Task objective: Each entry has to be copied exactly, with nothing missed.

►

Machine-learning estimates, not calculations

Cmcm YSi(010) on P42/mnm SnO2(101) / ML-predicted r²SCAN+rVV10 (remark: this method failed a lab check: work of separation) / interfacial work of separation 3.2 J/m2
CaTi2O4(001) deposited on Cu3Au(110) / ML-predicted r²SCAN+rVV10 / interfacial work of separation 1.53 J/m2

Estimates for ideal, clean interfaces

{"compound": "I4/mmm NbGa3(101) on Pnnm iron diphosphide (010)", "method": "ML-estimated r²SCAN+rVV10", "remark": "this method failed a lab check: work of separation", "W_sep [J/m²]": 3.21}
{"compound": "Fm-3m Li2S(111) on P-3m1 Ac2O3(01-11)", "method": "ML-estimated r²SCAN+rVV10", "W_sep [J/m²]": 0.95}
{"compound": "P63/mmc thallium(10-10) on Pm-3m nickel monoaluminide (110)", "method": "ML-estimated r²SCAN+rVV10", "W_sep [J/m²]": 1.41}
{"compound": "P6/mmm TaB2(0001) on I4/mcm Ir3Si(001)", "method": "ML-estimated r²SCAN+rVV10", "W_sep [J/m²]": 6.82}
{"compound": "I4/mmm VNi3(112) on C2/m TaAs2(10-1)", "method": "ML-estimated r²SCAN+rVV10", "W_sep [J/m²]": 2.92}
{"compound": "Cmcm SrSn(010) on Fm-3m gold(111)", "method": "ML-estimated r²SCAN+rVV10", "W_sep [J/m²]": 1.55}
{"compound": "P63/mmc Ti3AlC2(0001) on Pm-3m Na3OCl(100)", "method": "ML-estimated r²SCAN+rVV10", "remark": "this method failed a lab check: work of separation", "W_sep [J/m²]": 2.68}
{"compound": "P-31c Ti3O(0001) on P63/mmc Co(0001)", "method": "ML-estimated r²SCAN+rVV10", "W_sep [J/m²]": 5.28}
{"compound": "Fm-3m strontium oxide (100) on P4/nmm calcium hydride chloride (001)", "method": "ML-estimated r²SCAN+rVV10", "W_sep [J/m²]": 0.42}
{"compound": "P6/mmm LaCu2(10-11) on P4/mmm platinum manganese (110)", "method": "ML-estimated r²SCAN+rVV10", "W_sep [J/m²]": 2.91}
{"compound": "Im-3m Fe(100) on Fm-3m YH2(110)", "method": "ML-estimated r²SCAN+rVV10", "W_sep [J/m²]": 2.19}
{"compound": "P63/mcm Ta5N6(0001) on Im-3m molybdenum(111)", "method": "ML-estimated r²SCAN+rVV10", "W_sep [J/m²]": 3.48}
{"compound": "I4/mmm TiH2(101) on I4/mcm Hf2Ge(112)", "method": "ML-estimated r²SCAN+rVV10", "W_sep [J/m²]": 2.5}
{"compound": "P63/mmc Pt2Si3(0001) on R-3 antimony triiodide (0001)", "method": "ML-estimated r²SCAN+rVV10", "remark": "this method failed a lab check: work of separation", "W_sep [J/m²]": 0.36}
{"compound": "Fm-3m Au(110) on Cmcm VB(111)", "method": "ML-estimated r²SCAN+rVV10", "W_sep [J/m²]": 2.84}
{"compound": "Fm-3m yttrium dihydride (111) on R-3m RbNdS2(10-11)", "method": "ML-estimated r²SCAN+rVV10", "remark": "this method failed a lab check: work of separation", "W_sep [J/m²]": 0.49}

◄

Solution for this exercise:
Machine-learning estimates, not calculations

Cmcm YSi(010) on P42/mnm SnO2(101) / ML-predicted r²SCAN+rVV10 (remark: this method failed a lab check: work of separation) / interfacial work of separation 3.2 J/m2
CaTi2O4(001) deposited on Cu3Au(110) / ML-predicted r²SCAN+rVV10 / interfacial work of separation 1.53 J/m2

Estimates for ideal, clean interfaces

{"compound": "I4/mmm NbGa3(101) on Pnnm iron diphosphide (010)", "method": "ML-estimated r²SCAN+rVV10", "remark": "this method failed a lab check: work of separation", "W_sep [J/m²]": 3.21}
{"compound": "Fm-3m Li2S(111) on P-3m1 Ac2O3(01-11)", "method": "ML-estimated r²SCAN+rVV10", "W_sep [J/m²]": 0.95}
{"compound": "P63/mmc thallium(10-10) on Pm-3m nickel monoaluminide (110)", "method": "ML-estimated r²SCAN+rVV10", "W_sep [J/m²]": 1.41}
{"compound": "P6/mmm TaB2(0001) on I4/mcm Ir3Si(001)", "method": "ML-estimated r²SCAN+rVV10", "W_sep [J/m²]": 6.82}
{"compound": "I4/mmm VNi3(112) on C2/m TaAs2(10-1)", "method": "ML-estimated r²SCAN+rVV10", "W_sep [J/m²]": 2.92}
{"compound": "Cmcm SrSn(010) on Fm-3m gold(111)", "method": "ML-estimated r²SCAN+rVV10", "W_sep [J/m²]": 1.55}
{"compound": "P63/mmc Ti3AlC2(0001) on Pm-3m Na3OCl(100)", "method": "ML-estimated r²SCAN+rVV10", "remark": "this method failed a lab check: work of separation", "W_sep [J/m²]": 2.68}
{"compound": "P-31c Ti3O(0001) on P63/mmc Co(0001)", "method": "ML-estimated r²SCAN+rVV10", "W_sep [J/m²]": 5.28}
{"compound": "Fm-3m strontium oxide (100) on P4/nmm calcium hydride chloride (001)", "method": "ML-estimated r²SCAN+rVV10", "W_sep [J/m²]": 0.42}
{"compound": "P6/mmm LaCu2(10-11) on P4/mmm platinum manganese (110)", "method": "ML-estimated r²SCAN+rVV10", "W_sep [J/m²]": 2.91}
{"compound": "Im-3m Fe(100) on Fm-3m YH2(110)", "method": "ML-estimated r²SCAN+rVV10", "W_sep [J/m²]": 2.19}
{"compound": "P63/mcm Ta5N6(0001) on Im-3m molybdenum(111)", "method": "ML-estimated r²SCAN+rVV10", "W_sep [J/m²]": 3.48}
{"compound": "I4/mmm TiH2(101) on I4/mcm Hf2Ge(112)", "method": "ML-estimated r²SCAN+rVV10", "W_sep [J/m²]": 2.5}
{"compound": "P63/mmc Pt2Si3(0001) on R-3 antimony triiodide (0001)", "method": "ML-estimated r²SCAN+rVV10", "remark": "this method failed a lab check: work of separation", "W_sep [J/m²]": 0.36}
{"compound": "Fm-3m Au(110) on Cmcm VB(111)", "method": "ML-estimated r²SCAN+rVV10", "W_sep [J/m²]": 2.84}
{"compound": "Fm-3m yttrium dihydride (111) on R-3m RbNdS2(10-11)", "method": "ML-estimated r²SCAN+rVV10", "remark": "this method failed a lab check: work of separation", "W_sep [J/m²]": 0.49}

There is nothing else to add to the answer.